The problem:
Transcribe the data that follows. Match it character for character.

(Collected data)
--------------------
1. Pmmn Ag3Sn(001) on Pnma TiSi(001): ML-r2SCAN+rVV10 (remark: this method failed a lab check) work of separation 1.9 J/m²
2. trigonal Ni2In3(10-10) with a rhombohedral NaTmS2(10-14) overlayer: ML-r2SCAN+rVV10 (remark: this method failed a lab check) work of separation 1.0 J/m²
3. monoclinic AlGa3N4(010) [wurtzite (11-20)] with a rhombohedral bismuth(0001) overlayer: ML-r2SCAN+rVV10 (remark: this method failed a lab check) work of separation 0.5 J/m²
4. cubic calcium selenide (100) with a cubic tantalum carbide (100) overlayer: ML-r2SCAN+rVV10 (remark: this method failed a lab check) work of separation 0.7 J/m²
5. rock-salt lithium fluoride (100) with a body-centered tetragonal indium(001) overlayer: ML-r2SCAN+rVV10 (remark: this method failed a lab check) work of separation 0.3 J/m²
6. tetragonal cadmium diarsenide (110) with a cubic calcium(111) overlayer: ML-r2SCAN+rVV10 (remark: this method failed a lab check) work of separation 2.1 J/m²
7. PbFCl-type lanthanum fluorosulfide (101) with a wurtzite-stannite Cu2MgSiSe4(110) overlayer, fit 3: ML-r2SCAN+rVV10 (remark: this method failed a lab check) work of separation 0.6 J/m²
8. tetragonal calcium molybdate (001) with a hexagonal carbon(0001) overlayer: ML-r2SCAN+rVV10 (remark: this method failed a lab check) work of separation 0.3 J/m²
9. monoclinic zirconium trisulfide (001) with a cubic ZrRh3(100) overlayer: ML-r2SCAN+rVV10 (remark: this method failed a lab check) work of separation 2.8 J/m²
10. tetragonal Cr5B3(112) with a tantalum nitride (10-11) [P-62m] overlayer: ML-r2SCAN+rVV10 (remark: this method failed a lab check) work of separation 4.4 J/m²
11. 2H-AgAlO2(11-20) with a 4H silicon carbide (0001)A overlayer: ML-r2SCAN+rVV10 (remark: this method failed a lab check) work of separation 3.2 J/m²
12. β-Ag2MoO4(110) with a fcc silver(100) overlayer: ML-r2SCAN+rVV10 (remark: this method failed a lab check) work of separation 1.2 J/m²
13. P63/mmc V2AlC(0001) on I41/a HfGeO4(112): ML-r2SCAN+rVV10 (remark: this method failed a lab check) work of separation 3.5 J/m²
14. cubic gallium arsenide (110) with a cubic niobium-germanium(110) overlayer: ML-r2SCAN+rVV10 (remark: this method failed a lab check) work of separation 3.2 J/m²
15. trigonal silica(10-10) with a hexagonal palladium silicide (11-21) overlayer: ML-r2SCAN+rVV10 (remark: this method failed a lab check) work of separation 2.2 J/m²
16. rhombohedral nickel chloride (0001) with a cubic barium telluride (100) overlayer: ML-r2SCAN+rVV10 (remark: this method failed a lab check) work of separation 0.3 J/m²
--------------------
Response area:
1. Pmmn Ag3Sn(001) on Pnma TiSi(001): ML-r2SCAN+rVV10 (remark: this method failed a lab check) work of separation 1.9 J/m²
2. trigonal Ni2In3(10-10) with a rhombohedral NaTmS2(10-14) overlayer: ML-r2SCAN+rVV10 (remark: this method failed a lab check) work of separation 1.0 J/m²
3. monoclinic AlGa3N4(010) [wurtzite (11-20)] with a rhombohedral bismuth(0001) overlayer: ML-r2SCAN+rVV10 (remark: this method failed a lab check) work of separation 0.5 J/m²
4. cubic calcium selenide (100) with a cubic tantalum carbide (100) overlayer: ML-r2SCAN+rVV10 (remark: this method failed a lab check) work of separation 0.7 J/m²
5. rock-salt lithium fluoride (100) with a body-centered tetragonal indium(001) overlayer: ML-r2SCAN+rVV10 (remark: this method failed a lab check) work of separation 0.3 J/m²
6. tetragonal cadmium diarsenide (110) with a cubic calcium(111) overlayer: ML-r2SCAN+rVV10 (remark: this method failed a lab check) work of separation 2.1 J/m²
7. PbFCl-type lanthanum fluorosulfide (101) with a wurtzite-stannite Cu2MgSiSe4(110) overlayer, fit 3: ML-r2SCAN+rVV10 (remark: this method failed a lab check) work of separation 0.6 J/m²
8. tetragonal calcium molybdate (001) with a hexagonal carbon(0001) overlayer: ML-r2SCAN+rVV10 (remark: this method failed a lab check) work of separation 0.3 J/m²
9. monoclinic zirconium trisulfide (001) with a cubic ZrRh3(100) overlayer: ML-r2SCAN+rVV10 (remark: this method failed a lab check) work of separation 2.8 J/m²
10. tetragonal Cr5B3(112) with a tantalum nitride (10-11) [P-62m] overlayer: ML-r2SCAN+rVV10 (remark: this method failed a lab check) work of separation 4.4 J/m²
11. 2H-AgAlO2(11-20) with a 4H silicon carbide (0001)A overlayer: ML-r2SCAN+rVV10 (remark: this method failed a lab check) work of separation 3.2 J/m²
12. β-Ag2MoO4(110) with a fcc silver(100) overlayer: ML-r2SCAN+rVV10 (remark: this method failed a lab check) work of separation 1.2 J/m²
13. P63/mmc V2AlC(0001) on I41/a HfGeO4(112): ML-r2SCAN+rVV10 (remark: this method failed a lab check) work of separation 3.5 J/m²
14. cubic gallium arsenide (110) with a cubic niobium-germanium(110) overlayer: ML-r2SCAN+rVV10 (remark: this method failed a lab check) work of separation 3.2 J/m²
15. trigonal silica(10-10) with a hexagonal palladium silicide (11-21) overlayer: ML-r2SCAN+rVV10 (remark: this method failed a lab check) work of separation 2.2 J/m²
16. rhombohedral nickel chloride (0001) with a cubic barium telluride (100) overlayer: ML-r2SCAN+rVV10 (remark: this method failed a lab check) work of separation 0.3 J/m²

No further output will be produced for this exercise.